Only the opening lines of the listing, through the one with "With HSE06, we obtain for Ac1", are to be retyped, each exactly as it stands.

--- Raw data Enclosed Below ---

First-principles data

Calculations on Ag2 Se3 Si1 in Cmc2_1, orthorhombic with HSE06 yield a theoretical band gap of 1.57 eV.
With WC, we obtain for the (11-20) surface plane of F6 Rb2 Rh1 in P-3m1, trigonal (8.8 Å film) a theoretical band gap of 0.00 eV.
Calculations on the (10-10) surface plane of Mo4 Nb2 W3 in P-3m1, trigonal (7.7 Å film) with r²SCAN yield a theoretical band gap of 0.00 eV.
Calculations on Ni2 Si2 Ti1 in P4/nmm, tetragonal with r²SCAN yield a theoretical band gap of 0.00 eV.
Calculations on the (100) surface plane of Ba1 Pt1 Ti1 in P4/nmm, tetragonal (11.3 Å film) with MS-PBEl yield a theoretical band gap of 0.00 eV.
With r²SCAN, we obtain for the (100) surface plane of Li1 O6 Ru1 Sr2 in I4/m, tetragonal (10.9 Å film) a theoretical band gap of 0.00 eV.
With HSE06, we obtain for Ac1 Se2 Tl1 in R-3m, rhombohedral a theoretical band gap of 2.50 eV.
With HISS+SOC, we obtain for the (010) surface plane of O4 Pd1 Sr2 in Pbam, orthorhombic (9.8 Å film) a theoretical band gap of 3.03 eV.
With HSE06, we obtain for the (10-10) surface of Sc3RhGa3Si2 in P-62m (5.7 Å film) a theoretical band gap of 0.00 eV.
Calculations on the (010) surface plane of C1 Ge2 Si5 in Cm, monoclinic (3.7 Å film) with HSEsol yield a theoretical band gap of 0.57 eV.
With GLLB-SC, we obtain for Ba1 O1 S1 Zn1 in P3m1, trigonal a theoretical band gap of 4.14 eV. In the lab, Ba1 O1 S1 Zn1 (orthorhombic) shows a band gap of 3.9 eV.
With vdW-DF-cx, we obtain for Ge2 La3 Pt4 in C2/m, monoclinic a theoretical band gap of 0.00 eV.
With LDA, we obtain for Al1 P1 Se2 Te2 in P1, triclinic (remark: doubtful: it relaxed to a cell whose proportions differ from the given one's by over 8%) a theoretical band gap of 0.28 eV.
Calculations on the (101) surface plane of La2 Mg1 P2 in P4/mbm, tetragonal (10.6 Å film) with OFR2 (remark: doubtful: the gap is so narrow that the bands may be crossed or inverted) yield a theoretical band gap of 0.02 eV.
With HSE06, we obtain for Cd5SSe4 in Cm a theoretical band gap of 1.54 eV.
Calculations on Ag3 In3 Mg1 in R-3, rhombohedral with PBEsol yield a theoretical band gap of 0.00 eV.
With r²SCAN, we obtain for As2 Au1 Cu1 K4 in C2/m, monoclinic a theoretical band gap of 1.30 eV.
Calculations on the (100) surface of YTi2Al4 in I4/mmm (3.4 Å film) with rMS-RPBEl yield a theoretical band gap of 0.00 eV.
Calculations on a (110) film of FeCoZn (about 10 Å thick, with Ir for the outermost Co) with PBEsol+DMFT yield a theoretical band gap of 0.00 eV.
With r²SCANh, we obtain for ZnTe in P-1 a theoretical band gap of 2.16 eV. Measurements on ZnTe (phase not stated) find a band gap of 2.26 eV (300 K, direct; zincblende and wurtzite not distinguished).
With PBEsol, we obtain for the (100) surface plane of Mg5 Sc3 in I4/mmm, tetragonal (5.0 Å film) a theoretical band gap of 0.00 eV.
Calculations on the (101) surface of WRh3Al2 in P4/mmm (11.0 Å film) with HSE06 yield a theoretical band gap of 0.00 eV.
With r²SCAN, we obtain for Ag3 Au1 Pt4 W4 in I4mm, tetragonal a theoretical band gap of 0.00 eV.
With HSE06, we obtain for Cd1 Hg3 Mg2 O6 in P1, triclinic a theoretical band gap of 1.15 eV.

Computed values

YMnSb₂ in No. 129 by r2SCAN => electronic density of states near the Fermi level (within about 0.2 eV) 0.655 states/eV per atom, maximum spin magnetic moment on a single atom 3.962 μ_B
Ge₃Si₄C₃ in No. 160, pressure: 3 GPa by PBEsol => electronic density of states near the Fermi level (within about 0.2 eV) 0.186 states/eV per atom
fluorite AmO₂ by PBEsol (remark: doubtful) => electronic density of states near the Fermi level (within about 0.2 eV) 0.965 states/eV per atom, average band velocity magnitude at EF 1.906 10⁵ m/s, near-EF spin polarization 100 %
FeCo₃Ge in No. 63, pressure: 2 GPa by r2SCAN => electronic density of states near the Fermi level (within about 0.2 eV) 0.527 states/eV per atom, near-EF spin polarization -37.68 %, maximum spin magnetic moment on a single atom 3.038 μ_B
BaSrAgCuO₄ in No. 47 by MGGAC => electronic density of states near the Fermi level (within about 0.2 eV) 0.153 states/eV per atom
Sn₂Hg₂SeTe₃ in No. 166, at the lattice parameters of Pb₂Hg₂SeTe₃ by BEEF-vdW => electronic density of states near the Fermi level (within about 0.2 eV) 0.362 states/eV per atom
VNbCo6 in P-6m2 by r2SCAN => electronic density of states near the Fermi level (within about 0.2 eV) 0.769 states/eV per atom
CoNi₄Al₅ in No. 156, pressure: 2 GPa by HSE06 => electronic density of states near the Fermi level (within about 0.2 eV) 0.305 states/eV per atom, near-EF spin polarization -16.68 %, maximum spin magnetic moment on a single atom 1.806 μ_B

Computed values

ZrS$_2$ (space group P6$_3$/mmc) / r²SCAN+D3(BJ) / strong optical absorption onset E$_{onset}$ at 10 μm⁻¹: 1.474 eV / 589 nm reflectivity: 29.34 % / index of refraction n for 589 nm light: 3.054 / extinction coefficient at 589 nm: 0.924 / index of refraction n for 193 nm light: 2.148 / extinction coefficient at 193 nm: 1.978; vs expt.: ZrS2 (P-3m1): refractive index = 3.14 (at 589 nm, middle principal value)
Al$_3$AuIn$_3$Ge$_2$ (space group P$\bar{6}$2m), +2.4% biaxial strain in (10$\bar{1}$0), no Poisson relaxation / r²SCAN / DOS near E$_F$ (about ±0.2 eV): 0.365 states/eV per atom / ⟨σ$_∥$⟩ (tension positive): 3.325 GPa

Re substituting for Mo at the Σ3 (111)[1-10] symmetric tilt grain boundary in bcc Mo, one Re atom per 0.17 nm² of boundary, pulled along its normal at 0 K with the lateral lattice held, 30-site bicrystal 4.5 Å across at its narrowest with boundaries 14 Å apart, strain counted from the clean bicrystal's length, tension positive by RPBE (remark: not fully relaxed) -> normal stress (at 18.75% strain) 21.0 GPa, normal stress (at 19.5% strain) 20.1 GPa, normal stress (at 21% strain) 22.8 GPa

--- End of Enclosed Raw data ---

(Reply)
First-principles data

Calculations on Ag2 Se3 Si1 in Cmc2_1, orthorhombic with HSE06 yield a theoretical band gap of 1.57 eV.
With WC, we obtain for the (11-20) surface plane of F6 Rb2 Rh1 in P-3m1, trigonal (8.8 Å film) a theoretical band gap of 0.00 eV.
Calculations on the (10-10) surface plane of Mo4 Nb2 W3 in P-3m1, trigonal (7.7 Å film) with r²SCAN yield a theoretical band gap of 0.00 eV.
Calculations on Ni2 Si2 Ti1 in P4/nmm, tetragonal with r²SCAN yield a theoretical band gap of 0.00 eV.
Calculations on the (100) surface plane of Ba1 Pt1 Ti1 in P4/nmm, tetragonal (11.3 Å film) with MS-PBEl yield a theoretical band gap of 0.00 eV.
With r²SCAN, we obtain for the (100) surface plane of Li1 O6 Ru1 Sr2 in I4/m, tetragonal (10.9 Å film) a theoretical band gap of 0.00 eV.
With HSE06, we obtain for Ac1 Se2 Tl1 in R-3m, rhombohedral a theoretical band gap of 2.50 eV.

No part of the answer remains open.